» **THE PROBLEM**
"Q: What does PBE0-D3(BJ)/SMD//B3LYP-D4 give for aqueous" appears in one line; retype that line and all lines following it through the end of the records, with nothing left out or added.

[DATA FOR REVIEW — start]

Computed values

Task: estimate the ωB97M-V/C-PCM//B3LYP-D4 result for the reaction of HF with the arsenic-doped oxide model cluster SiF3-OAs(OH)2 in water that breaks the Si–O bond (with 3 extra explicit water molecules and 1 M etchant, via an associative route) (remark: this method missed its lab check; the change with temperature is unreliable).
Answer: log10 of the reaction rate per bond in 1/s from the Eyring equation at 80 °C with 1 M etchant 4.3

Q: What does LC-ωPBE-D3(BJ)/SMD//B3LYP-D4 give for the aqueous oxidation of the Si-H bond of Si(SiH3)(NH2)(OH)-H (a cluster model of silicon with nitrogen) by peracetic acid (3 extra explicit H2O, [etchant] = 1 M, multistep oxidation pathway) (remark: this method missed its lab check; the change with temperature is unreliable; probably overstates the barrier, as another protonated group would leave first)?
A: The log10 of the reaction rate per bond in 1/s from the Eyring equation at 80 °C with 1 M etchant is 2.1.

Task: estimate the LC-ωPBE-D3(BJ)/SMD//B3LYP-D4 result for Si–Si oxidation in SiH2(OH)–Si(SiH3)3 (Si cluster model) by CH3COOOH(aq) (3 extra explicit H2O, [etchant] = 1 M, multistep oxidation pathway) (remark: this method missed its lab check; the change with temperature is unreliable).
Answer: log10 of the reaction rate per bond in 1/s from the Eyring equation at 80 °C with 1 M etchant -2.9

Q: What does LC-ωPBE-D3(BJ)/SMD//B3LYP-D4 give for Si-Ge bond breaking by HF2⁻(aq) in SiGe modeled as a SiH2(OH)-Ge(GeH3)3 cluster (with 3 extra explicit water molecules and 1 M etchant, via an associative route) (remark: this method missed its lab check; the change with temperature is unreliable; ωB97M-V's barriers for Ge and SiGe are far above those from measured etch rates)?
A: The log10 of the reaction rate per bond in 1/s from the Eyring equation at 80 °C with 1 M etchant is 2.2.

Q: What does r2SCAN-D4/SMD//B3LYP-D4 give for B–O bond cleavage in B(OH)2-OSi(OH)3 (a borosilicate glass cluster model) by OH⁻ in aqueous solution (with 3 extra explicit water molecules and 1 M etchant, via an associative route) (remark: this method missed its lab check; the change with temperature is unreliable)?
A: The log10 of the reaction rate per bond in 1/s from the Eyring equation at 80 °C with 1 M etchant is 6.5.

Task: estimate the r2SCAN-D4/SMD//B3LYP-D4 result for the aqueous-phase reaction of HF, aided by H3O⁺, with the silicon nitride model compound Si(NH2)2(OH)-NHSiH3 to break the Si–N bond (associative mechanism, 3 additional explicit waters, preformed etchant complex at 1 mol/L) (remark: this method missed its lab check; the change with temperature is unreliable; probably overstates the barrier, as another protonated group would leave first; ωB97M-V's Si-N barriers are far below those from measured etch rates).
Answer: log10 of the Eyring rate constant per bond (s⁻¹) at 80 °C and 1 M preassociated etchant 8.3

Q: What does ωB97M-V/C-PCM//B3LYP-D4 give for the aqueous cleavage of the Si-O bond of Si((CH2)3NH2)(OH)2-OSiH3 (a cluster model of a low-k film or a silane's monolayer) by F⁻ (3 further explicit waters, etchant at 1 mol/L, associative path) (remark: this method missed its lab check; the change with temperature is unreliable)?
A: The log10 of the reaction rate per bond in 1/s from the Eyring equation at 80 °C with 1 M etchant is 0.9.

Task: estimate the LC-ωPBE-D3(BJ)/SMD//B3LYP-D4 result for the aqueous cleavage of the Ge-Te bond of GeH2(OH)-TeGeH3 (a cluster model of GeTe) by H3PO4 (3 further explicit waters, etchant at 1 mol/L, direct path with no adduct) (remark: this method missed its lab check; the change with temperature is unreliable; the vibrations don't confirm a saddle).
Answer: log10 of the reaction rate per bond in 1/s from the Eyring equation at 80 °C with 1 M etchant 0.1 and log10 of the reaction rate per bond in 1/s from the Eyring equation at 160 °C with 1 M etchant 0.3

Task: estimate the PBE0-D3(BJ)/SMD//B3LYP-D4 result for the Hf–O bond-breaking reaction between HF2⁻ and HfF3-OSi(OH)3 (hafnium silicate in the cluster approximation) under aqueous conditions (3 added explicit waters, c(etchant) = 1 mol/L, via initial addition of the new group to the metal) (remark: this method missed its lab check; the change with temperature is unreliable; the metal has fewer neighbors than in many solids, so may react far more easily than its film; the metal may hold too few waters; ωB97M-V's barriers on metals are below measured ones; forms with a further bridge, which can be much lower, were left out).
Answer: log10 of the reaction rate per bond in 1/s from the Eyring equation at 80 °C with 1 M etchant 5.6

Q: What does r2SCAN-D4/SMD//B3LYP-D4 give for the aqueous cleavage of the Al-O bond of [Al(OH)3-OSi(OH)3]⁻ (a cluster model of a silicate of Al) by water (hydrolytic cleavage in neat water with 3 additional explicit waters) (remark: this method missed its lab check; the change with temperature is unreliable; the metal has fewer neighbors than in many solids, so may react far more easily than its film; the metal may hold too few waters; ωB97M-V's barriers on metals are below measured ones; forms with a further bridge, which can be much lower, were left out)?
A: The log10 k (Eyring, per bond, k in s⁻¹, 80 °C, pure water) is 4.5 and the log10 k (Eyring, per bond, k in s⁻¹, 160 °C, pure water) is 4.1.

Task: estimate the LC-ωPBE-D3(BJ)/SMD//B3LYP-D4 result for the aqueous cleavage of the Sn-O bond of Sn(OH)3-OSn(OH)3 (a cluster model of SnO2) by H2PO4⁻ (3 further explicit waters, etchant at 1 mol/L, a path on which the metal first binds the new group) (remark: this method missed its lab check; the change with temperature is unreliable; the metal has fewer neighbors than in many solids, so may react far more easily than its film; the metal may hold too few waters; ωB97M-V's barriers on metals are below measured ones; forms with a further bridge, which can be much lower, were left out).
Answer: log10 of the reaction rate per bond in 1/s from the Eyring equation at 80 °C with 1 M etchant 6.2 and log10 of the reaction rate per bond in 1/s from the Eyring equation at 160 °C with 1 M etchant 7.3

Task: estimate the LC-ωPBE-D3(BJ)/SMD//B3LYP-D4 result for the aqueous cleavage of the Ge-Ge bond of GeH(GeH3)(OH)-GeH3 (a cluster model of germanium) by F⁻ (3 further explicit waters, etchant at 1 mol/L, direct path with no adduct) (remark: this method missed its lab check; the change with temperature is unreliable; ωB97M-V's barriers for Ge and SiGe are far above those from measured etch rates).
Answer: log10 of the reaction rate per bond in 1/s from the Eyring equation at 80 °C with 1 M etchant -9.1

Q: What does DLPNO-CCSD(T)/CBS//B3LYP-D4 plus ωB97M-V/SMD solvation give for Si–O bond scission in Si(OH)F2-OSiH3, a molecular model of SiO2, via acidic hydrolysis with H3O⁺ in water (with 3 extra explicit water molecules and 1 M etchant, via an associative route) (remark: this method missed its lab check; the change with temperature is unreliable; probably too high, as the hydronium must stay beside the bond)?
A: The log10 of the reaction rate per bond in 1/s from the Eyring equation at 80 °C with 1 M etchant is -1.1 and the log10 of the reaction rate per bond in 1/s from the Eyring equation at 160 °C with 1 M etchant is -0.5.

Task: estimate the ωB97M-V/C-PCM//B3LYP-D4 result for Ga–N bond cleavage in GaCl2(H2O)-NH2 (a cluster model of GaN) by HF in aqueous solution (3 added explicit waters, c(etchant) = 1 mol/L, via initial addition of the new group to the metal) (remark: this method missed its lab check; the change with temperature is unreliable; the metal has fewer neighbors than in many solids, so may react far more easily than its film; the metal may hold too few waters; ωB97M-V's barriers on metals are below measured ones).
Answer: log10 of the reaction rate per bond in 1/s from the Eyring equation at 80 °C with 1 M etchant 4.6

Q: What does r2SCAN-D4/SMD//B3LYP-D4 give for the aqueous cleavage of the Si-O bond of SiH2(OH)-OSiH3 (a cluster model of hydrogen silsesquioxane) by acid hydrolysis with H3O⁺ (3 further explicit waters, etchant at 1 mol/L, associative path) (remark: this method missed its lab check; the change with temperature is unreliable; probably too high, as the hydronium must stay beside the bond)?
A: The log10 of the reaction rate per bond in 1/s from the Eyring equation at 80 °C with 1 M etchant is -0.1 and the log10 of the reaction rate per bond in 1/s from the Eyring equation at 160 °C with 1 M etchant is 0.6.

Q: What does r2SCAN-D4/SMD//B3LYP-D4 give for the oxidation of the Ge–Sn linkage in the GeSn model compound Ge(OH)3–SnH3 with AcOOH in H2O (3 extra explicit H2O, [etchant] = 1 M, multistep oxidation pathway) (remark: this method missed its lab check; the change with temperature is unreliable; B3LYP-D4 and ωB97M-V disagree, so the saddle may be misplaced)?
A: The log10 of the reaction rate per bond in 1/s from the Eyring equation at 80 °C with 1 M etchant is -0.9.

Task: estimate the r2SCAN-D4/SMD//B3LYP-D4 result for Si–N bond cleavage by HF2⁻ at Si(NH2)2-NH in the Si(NH2)2NH(SiH2NH)2 ring (silicon nitride cluster model) in aqueous solution (with 3 extra explicit water molecules and 1 M etchant, via an associative route) (remark: this method missed its lab check; the change with temperature is unreliable; ωB97M-V's Si-N barriers are far below those from measured etch rates).
Answer: log10 of the reaction rate per bond in 1/s from the Eyring equation at 80 °C with 1 M etchant 6.2

Q: What does ωB97M-V/C-PCM//B3LYP-D4 give for the aqueous cleavage of the Si-O bond of Si(C3H7)(OH)2-OSiH3 (a cluster model of a low-k film or a silane's monolayer) by HF with H3O⁺ (associative mechanism, 3 additional explicit waters, preformed etchant complex at 1 mol/L) (remark: this method missed its lab check; the change with temperature is unreliable)?
A: The log10 of the Eyring rate constant per bond (s⁻¹) at 80 °C and 1 M preassociated etchant is 1.6.

Q: What does LC-ωPBE-D3(BJ)/SMD//B3LYP-D4 give for HF-assisted hydrolysis of the Si–N bond in the silicon nitride cluster model Si(NHSiH3)3-NH2 in aqueous solution (with 3 extra explicit water molecules and 1 M etchant, via an associative route) (remark: this method missed its lab check; the change with temperature is unreliable; ωB97M-V's Si-N barriers are far below those from measured etch rates)?
A: The log10 of the reaction rate per bond in 1/s from the Eyring equation at 80 °C with 1 M etchant is 1.4.

Q: What does PBE0-D3(BJ)/SMD//B3LYP-D4 give for the aqueous cleavage of the Ge-O bond of GeH3-OH by H2O2 (keeping its O-O bond) (with 3 extra explicit water molecules and 1 M etchant, via an associative route) (remark: this method missed its lab check; the change with temperature is unreliable)?
A: The log10 of the reaction rate per bond in 1/s from the Eyring equation at 80 °C with 1 M etchant is -0.6.

Q: What does r2SCAN-D4/SMD//B3LYP-D4 give for Si–F hydrolysis of Si(OH)3-F (aqueous, NH3-assisted) (with 3 extra explicit water molecules and 1 M etchant, via an associative route) (remark: this method missed its lab check; the change with temperature is unreliable)?
A: The log10 of the reaction rate per bond in 1/s from the Eyring equation at 80 °C with 1 M etchant is 6.6.

Q: What does r2SCAN-D4/SMD//B3LYP-D4 give for the wet-chemical oxidation of SiGe by aqueous peracetic acid as modeled at the Si-H bond of the Si(GeH3)F2-H cluster (3 extra explicit H2O, [etchant] = 1 M, multistep oxidation pathway) (remark: this method missed its lab check; the change with temperature is unreliable)?
A: The log10 of the reaction rate per bond in 1/s from the Eyring equation at 80 °C with 1 M etchant is 7.8.

Q: What does PBE0-D3(BJ)/SMD//B3LYP-D4 give for aqueous H2O2/F⁻ oxidation of the Si-Ge bond in a SiH2(GeH3)-GeH3 cluster representing SiGe (stepwise oxidation mechanism, with 3 additional explicit waters, etchant as a preformed complex at 1 M) (remark: this method missed its lab check; the change with temperature is unreliable; ωB97M-V's barriers for Ge and SiGe are far above those from measured etch rates)?
A: The log10 of the Eyring rate constant per bond (s⁻¹) at 80 °C and 1 M preassociated etchant is -2.4.

Task: estimate the PBE0-D3(BJ)/SMD//B3LYP-D4 result for the H3PO4-assisted Si-O hydrolysis step in aqueous etching of SiO2 (modeled by the SiF3-OSi(OH)2F cluster) (with 3 extra explicit water molecules and 1 M etchant, via an associative route) (remark: this method missed its lab check; the change with temperature is unreliable; rough, as its top isn't a saddle).
Answer: log10 of the reaction rate per bond in 1/s from the Eyring equation at 80 °C with 1 M etchant 5.4 and log10 of the reaction rate per bond in 1/s from the Eyring equation at 160 °C with 1 M etchant 4.6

[DATA FOR REVIEW — finish]

» **ANSWER**
Q: What does PBE0-D3(BJ)/SMD//B3LYP-D4 give for aqueous H2O2/F⁻ oxidation of the Si-Ge bond in a SiH2(GeH3)-GeH3 cluster representing SiGe (stepwise oxidation mechanism, with 3 additional explicit waters, etchant as a preformed complex at 1 M) (remark: this method missed its lab check; the change with temperature is unreliable; ωB97M-V's barriers for Ge and SiGe are far above those from measured etch rates)?
A: The log10 of the Eyring rate constant per bond (s⁻¹) at 80 °C and 1 M preassociated etchant is -2.4.

Task: estimate the PBE0-D3(BJ)/SMD//B3LYP-D4 result for the H3PO4-assisted Si-O hydrolysis step in aqueous etching of SiO2 (modeled by the SiF3-OSi(OH)2F cluster) (with 3 extra explicit water molecules and 1 M etchant, via an associative route) (remark: this method missed its lab check; the change with temperature is unreliable; rough, as its top isn't a saddle).
Answer: log10 of the reaction rate per bond in 1/s from the Eyring equation at 80 °C with 1 M etchant 5.4 and log10 of the reaction rate per bond in 1/s from the Eyring equation at 160 °C with 1 M etchant 4.6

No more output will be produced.